*EXERCISE*: Starting with the line that contains "According to ML-r2SCAN meta-GGA, TaSnScO₆" and stopping after the line that contains "At the ML-r2SCAN+rVV10 level, C₂H₁₂ClTaNa₂O₈P₂", copy the entries below exactly. Include nothing else.

*SUPPLIED MATERIAL*:
--
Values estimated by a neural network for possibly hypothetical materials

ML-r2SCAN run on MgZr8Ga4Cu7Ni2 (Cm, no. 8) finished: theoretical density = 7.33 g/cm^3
--
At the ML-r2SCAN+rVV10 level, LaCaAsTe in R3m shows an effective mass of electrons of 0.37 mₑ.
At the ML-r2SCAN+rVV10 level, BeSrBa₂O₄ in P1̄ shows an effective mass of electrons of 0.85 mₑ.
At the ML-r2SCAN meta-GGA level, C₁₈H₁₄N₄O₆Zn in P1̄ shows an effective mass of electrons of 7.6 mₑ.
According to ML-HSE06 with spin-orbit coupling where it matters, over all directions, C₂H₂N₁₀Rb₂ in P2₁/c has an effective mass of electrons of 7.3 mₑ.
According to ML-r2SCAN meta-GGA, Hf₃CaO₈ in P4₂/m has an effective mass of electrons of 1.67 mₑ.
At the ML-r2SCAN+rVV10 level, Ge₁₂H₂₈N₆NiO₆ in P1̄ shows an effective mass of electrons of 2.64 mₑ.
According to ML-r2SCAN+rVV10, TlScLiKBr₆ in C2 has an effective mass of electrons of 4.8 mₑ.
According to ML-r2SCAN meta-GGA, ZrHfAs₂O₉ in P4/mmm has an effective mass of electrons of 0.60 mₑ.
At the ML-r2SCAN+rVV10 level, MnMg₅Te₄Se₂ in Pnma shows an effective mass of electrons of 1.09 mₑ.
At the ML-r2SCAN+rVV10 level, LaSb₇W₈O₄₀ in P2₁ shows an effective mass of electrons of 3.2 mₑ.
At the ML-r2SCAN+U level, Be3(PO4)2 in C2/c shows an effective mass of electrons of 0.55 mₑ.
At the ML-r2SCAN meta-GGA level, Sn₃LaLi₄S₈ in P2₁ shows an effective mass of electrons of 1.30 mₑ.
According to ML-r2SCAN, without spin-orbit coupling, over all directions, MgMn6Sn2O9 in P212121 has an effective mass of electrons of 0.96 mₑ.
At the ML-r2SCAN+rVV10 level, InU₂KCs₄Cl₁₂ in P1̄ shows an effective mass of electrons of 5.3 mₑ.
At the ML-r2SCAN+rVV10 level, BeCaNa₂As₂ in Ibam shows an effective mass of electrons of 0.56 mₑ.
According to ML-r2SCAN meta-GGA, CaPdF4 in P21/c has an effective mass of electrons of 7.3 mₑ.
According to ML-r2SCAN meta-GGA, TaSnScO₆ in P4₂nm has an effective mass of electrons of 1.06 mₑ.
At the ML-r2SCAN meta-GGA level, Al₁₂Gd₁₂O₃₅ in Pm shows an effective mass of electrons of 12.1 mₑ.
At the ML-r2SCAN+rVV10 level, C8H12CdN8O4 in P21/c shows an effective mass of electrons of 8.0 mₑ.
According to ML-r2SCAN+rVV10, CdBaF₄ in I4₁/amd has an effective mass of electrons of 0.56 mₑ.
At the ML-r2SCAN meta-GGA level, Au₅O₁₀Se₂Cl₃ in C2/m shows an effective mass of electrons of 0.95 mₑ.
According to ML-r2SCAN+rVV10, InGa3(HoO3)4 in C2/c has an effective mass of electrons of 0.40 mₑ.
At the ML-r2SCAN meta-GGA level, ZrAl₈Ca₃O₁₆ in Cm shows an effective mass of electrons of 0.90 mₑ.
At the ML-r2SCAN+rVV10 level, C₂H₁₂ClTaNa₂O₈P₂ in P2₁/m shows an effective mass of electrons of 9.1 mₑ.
--
*RESPONSE TO THE TASK*:
According to ML-r2SCAN meta-GGA, TaSnScO₆ in P4₂nm has an effective mass of electrons of 1.06 mₑ.
At the ML-r2SCAN meta-GGA level, Al₁₂Gd₁₂O₃₅ in Pm shows an effective mass of electrons of 12.1 mₑ.
At the ML-r2SCAN+rVV10 level, C8H12CdN8O4 in P21/c shows an effective mass of electrons of 8.0 mₑ.
According to ML-r2SCAN+rVV10, CdBaF₄ in I4₁/amd has an effective mass of electrons of 0.56 mₑ.
At the ML-r2SCAN meta-GGA level, Au₅O₁₀Se₂Cl₃ in C2/m shows an effective mass of electrons of 0.95 mₑ.
According to ML-r2SCAN+rVV10, InGa3(HoO3)4 in C2/c has an effective mass of electrons of 0.40 mₑ.
At the ML-r2SCAN meta-GGA level, ZrAl₈Ca₃O₁₆ in Cm shows an effective mass of electrons of 0.90 mₑ.
At the ML-r2SCAN+rVV10 level, C₂H₁₂ClTaNa₂O₈P₂ in P2₁/m shows an effective mass of electrons of 9.1 mₑ.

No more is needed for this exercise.